*Exercise prompt*: Look through the material below and copy exactly the lines from the line with "estimated r²SCAN+rVV10 run on P63/mmc" to the line with "r²SCAN+rVV10 | - | 2.5 |", those two lines included.

### Data shown ###

Estimates for ideal, clean interfaces

1. P-6m2 TaN(10-11) on P63mc InN(11-20): ML-predicted r2SCAN+rVV10 (remark: this method failed a lab check: work of separation) work of separation 3.71 J/m²
2. PtSe2(0001) [P-3m1] grown on HfO2(101) [P4_2/nmc]: ML-predicted r2SCAN+rVV10 (remark: this method failed a lab check: work of separation) work of separation 0.58 J/m²
3. NbIr(101) [P4/mmm] grown on ScAlN2(110) [Pmc2_1] [wurtzite (10-10)]: ML-predicted r2SCAN+rVV10 (remark: this method failed a lab check: work of separation) work of separation 3.31 J/m²
4. Mg(10-11) [P6_3/mmc] grown on TaB(010) [Cmcm]: ML-predicted r2SCAN+rVV10 work of separation 3.27 J/m²
5. Cr3C2(001) [Pnma] grown on HfSi(210) [Pnma]: ML-predicted r2SCAN+rVV10 work of separation 3.74 J/m²
6. LiGa(111) [Fd-3m] grown on Co2MnSn(111) [Fm-3m]: ML-predicted r2SCAN+rVV10 work of separation 2.82 J/m²
7. NbP(001) [I4_1md] grown on K2PtCl6(100) [Fm-3m]: ML-predicted r2SCAN+rVV10 (remark: this method failed a lab check: work of separation) work of separation 1.91 J/m²
8. PtCoO2(01-12) [R-3m] grown on TiRu(100) [Pm-3m]: ML-predicted r2SCAN+rVV10 work of separation 4.47 J/m²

Machine-learning estimates, not calculations

Calculations on a P-6m2 WC (10-10)/I4/mcm Zr2Si (211) stack with ML-estimated r²SCAN+rVV10 yield an ideal work of separation of 4.71 J m-2.
With ML-estimated r²SCAN+rVV10, we obtain for a P6_3/mmc Re (0001)/I4/mcm Nb5Si3 (100) stack an ideal work of separation of 4.59 J m-2.
With ML-estimated r²SCAN+rVV10, we obtain for a Pnma BaI2 (001)/Fm-3m ZrO2 (110) stack an ideal work of separation of 0.61 J m-2.
With ML-estimated r²SCAN+rVV10, we obtain for a P6_3/mmc NiSb (10-11)/Fm-3m GeTe (111) stack (remark: this method failed a lab check: work of separation) an ideal work of separation of 1.41 J m-2.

Every entry in this file is a machine-learned estimate of what the listed functional would return, not a calculated or measured result. Some random noise has been added.

For a layer of Mo (110) on a substrate of LaOCl (001) with F at an areal density of 9.5 nm^-2 sandwiched between them (remark: not checked against measurements), ML-estimated r2SCAN gives the impurity-modified work of separation as about 0.2 J/m^2.
Checked the ML-estimated HSE06 trapping energy (energy released when the neutral cluster binds one more neutral interstitial) for the complex formed when an interstitial O atom joins the vacancy-dopant cluster B4V in diamond cubic Si (Fd-3m, cubic) and got 1.7 eV.
When interstitial S next to interstitial vanadium in 2H-MoS2 (P63/mmc) is treated with ML-estimated HSE06, the association energy for neutral pair from neutral constituents (positive means attraction) is 2.1 eV.
The ML-estimated r2SCAN prediction for the bulk-to-interface segregation energy of the Ag_i defect at an interface site in the HfGe/Si (001) stack (remark: an idealized interface) is -3.1 eV.
Entry for Te substituting for Ge at the buried interface of Pt2Ga3-covered Ge (001) (remark: an idealized interface): ML-estimated r2SCAN dopant segregation energy (best interface site relative to the semiconductor interior, negative if the interface is preferred) = -2.09 eV.
Within ML-estimated r²SCAN+rVV10, the film-substrate work of separation (including relaxation, with the impurity remaining on the surface where it is more stable) for Ta-terminated Ta2B (001) covered first with 11.0 Mn atoms per square nanometre and then with Re (0001) (remark: this method has passed no lab check, and failed one on pairs that react) comes to about 5.0 J/m^2.
We report the ML-estimated HSE06 binding energy of the complex (positive if bound) for neutral defects for an yttrium–silicon defect pair (YLa–SiO) in rhombohedral perovskite LAO as about 0.31 eV.
Note that the ML-estimated HSE06 binding energy Eb for neutral pair from neutral constituents (energy released on pairing) for a complex of zinc in an interstitial position and zinc substituting for germanium (Znᵢ–Zn_Ge) in zinc-blende Si₀.₅Ge₀.₅ (F4̄3m, #216, ordered alloy structure) is 2.1 eV.
If you need the relaxed separation work (lower of the values for leaving the impurity on the film or on the substrate) for Sb (0001) on B-terminated ScB2 (11-21) with 1.1e15 atoms/cm² of H trapped beneath the film (remark: not checked against measurements), ML-estimated r2SCAN gives about 0.1 J/m^2.
ML-estimated r2SCAN predicts the bulk-to-interface segregation energy for Sn substituting for Si placed at the NbSi2 (CrSi2 type)-on-SiGe (001) interface (remark: an idealized interface) to be -0.1 eV.
The value we adopt for the ML-estimated r2SCAN energy of segregation (dopant at the optimal interface site minus dopant in the semiconductor) of the Ga-on-Si substitution at the interface that Si (111) forms with WP2 (relaxed from COD 1537273) (remark: an idealized interface) is -1.3 eV.

Estimated by a model fitted to DFT

[ML-predicted DFT-HSE06] 4H-silicon carbide, germanium dopant on a silicon site complexed with an interstitial vanadium atom: pairing energy (Ge_Si[0] + vanadium_i[3+] → (Ge_Si–vanadium_i)[3+], positive = bound) = -0.02 eV
[estimated HSE06] monoclinic HfO2 (space group P21/c), P on Hf's site next to W on Hf's site (remark: shallow levels aren't counted): (+1/-1) level measured from the valence band maximum = 4.04 eV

Estimated by a model fitted to DFT

estimated r²SCAN+rVV10 run on P63/mmc Tm(10-11) on Pm-3m ZrRu(100) finished: work of separation = 4.17 J/m²
estimated r²SCAN+rVV10 run on cubic Th (100) with an orthorhombic LaRh (010) overlayer finished: work of separation = 2.04 J/m²
estimated r²SCAN+rVV10 run on cubic ScPt3 (100) with a tetragonal V3B2 (201) overlayer finished: work of separation = 4.76 J/m²
estimated r²SCAN+rVV10 run on tetragonal Nb5Te4 (110) with a hexagonal NbN (10-11) overlayer finished: work of separation = 1.93 J/m²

Surrogate-model predictions

| crystal | method | remark | work of separation [J/m²] |
|---|---|---|---|
| monoclinic bismuth dioxide (001) covered by tetragonal CaZnF$_{4}$ (101) | estimated r²SCAN+rVV10 | - | 0.9 |
| cobalt (0001)/B-terminated aluminium diboride-type yttrium diboride (0001) interface | estimated r²SCAN+rVV10 | this method has passed no lab check, and failed one on pairs that react | 5.6 |
| tetragonal strontium disulfide (001) covered by hexagonal zirconium (10$\bar{1}$1) | estimated r²SCAN+rVV10 | this method failed a lab check: work of separation | 3.5 |
| cubic scandium nitride (100) covered by cubic aluminum phosphide (110) | estimated r²SCAN+rVV10 | - | 0.8 |
| tetragonal thorium oxytelluride (001) covered by cubic LiGa (100) | estimated r²SCAN+rVV10 | this method failed a lab check: work of separation | 0.4 |
| cubic YPt$_{2}$ (110) covered by orthorhombic Cr$_{3}$C (011) | estimated r²SCAN+rVV10 | - | 4.2 |
| rhombohedral alumina (0001) covered by hexagonal Sc$_{5}$Ge$_{3}$ (0001) | estimated r²SCAN+rVV10 | this method failed a lab check: work of separation | 2.4 |
| cubic lead sulfide (111) covered by trigonal platinum ditelluride (0001) | estimated r²SCAN+rVV10 | this method failed a lab check: work of separation | 0.4 |
| orthorhombic ruthenium diboride (110) covered by cubic SrMg (100) | estimated r²SCAN+rVV10 | - | 2.5 |
| orthorhombic Bi$_{2}$GeO$_{5}$ (100) covered by cubic Ti$_{3}$AlN (100) | estimated r²SCAN+rVV10 | this method failed a lab check: work of separation | 3.3 |
| hexagonal titanium (0001) covered by cubic thorium monophosphide (100) | estimated r²SCAN+rVV10 | - | 2.7 |
| monoclinic tantalum diantimonide (20$\bar{1}$) covered by rhombohedral diyttrium carbide (10$\bar{1}$4) | estimated r²SCAN+rVV10 | - | 2.2 |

###

*Exercise solution*:
estimated r²SCAN+rVV10 run on P63/mmc Tm(10-11) on Pm-3m ZrRu(100) finished: work of separation = 4.17 J/m²
estimated r²SCAN+rVV10 run on cubic Th (100) with an orthorhombic LaRh (010) overlayer finished: work of separation = 2.04 J/m²
estimated r²SCAN+rVV10 run on cubic ScPt3 (100) with a tetragonal V3B2 (201) overlayer finished: work of separation = 4.76 J/m²
estimated r²SCAN+rVV10 run on tetragonal Nb5Te4 (110) with a hexagonal NbN (10-11) overlayer finished: work of separation = 1.93 J/m²

Surrogate-model predictions

| crystal | method | remark | work of separation [J/m²] |
|---|---|---|---|
| monoclinic bismuth dioxide (001) covered by tetragonal CaZnF$_{4}$ (101) | estimated r²SCAN+rVV10 | - | 0.9 |
| cobalt (0001)/B-terminated aluminium diboride-type yttrium diboride (0001) interface | estimated r²SCAN+rVV10 | this method has passed no lab check, and failed one on pairs that react | 5.6 |
| tetragonal strontium disulfide (001) covered by hexagonal zirconium (10$\bar{1}$1) | estimated r²SCAN+rVV10 | this method failed a lab check: work of separation | 3.5 |
| cubic scandium nitride (100) covered by cubic aluminum phosphide (110) | estimated r²SCAN+rVV10 | - | 0.8 |
| tetragonal thorium oxytelluride (001) covered by cubic LiGa (100) | estimated r²SCAN+rVV10 | this method failed a lab check: work of separation | 0.4 |
| cubic YPt$_{2}$ (110) covered by orthorhombic Cr$_{3}$C (011) | estimated r²SCAN+rVV10 | - | 4.2 |
| rhombohedral alumina (0001) covered by hexagonal Sc$_{5}$Ge$_{3}$ (0001) | estimated r²SCAN+rVV10 | this method failed a lab check: work of separation | 2.4 |
| cubic lead sulfide (111) covered by trigonal platinum ditelluride (0001) | estimated r²SCAN+rVV10 | this method failed a lab check: work of separation | 0.4 |
| orthorhombic ruthenium diboride (110) covered by cubic SrMg (100) | estimated r²SCAN+rVV10 | - | 2.5 |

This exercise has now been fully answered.